Your goal: Reproduce only the lines from the line containing "monoclinic HfO2, complex" to the end of the entries below, including both of those lines.

Given information:
◆ ◆ ◆ ◆

Surrogate-model predictions

monoclinic HfO2, complex of W on the Hf site and a Li interstitial
functional: ML-estimated HSE06
remark: shallow levels aren't counted
thermodynamic +1/0 level above the valence band: 4.51 eV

◆ ◆ ◆ ◆

Task response:
monoclinic HfO2, complex of W on the Hf site and a Li interstitial
functional: ML-estimated HSE06
remark: shallow levels aren't counted
thermodynamic +1/0 level above the valence band: 4.51 eV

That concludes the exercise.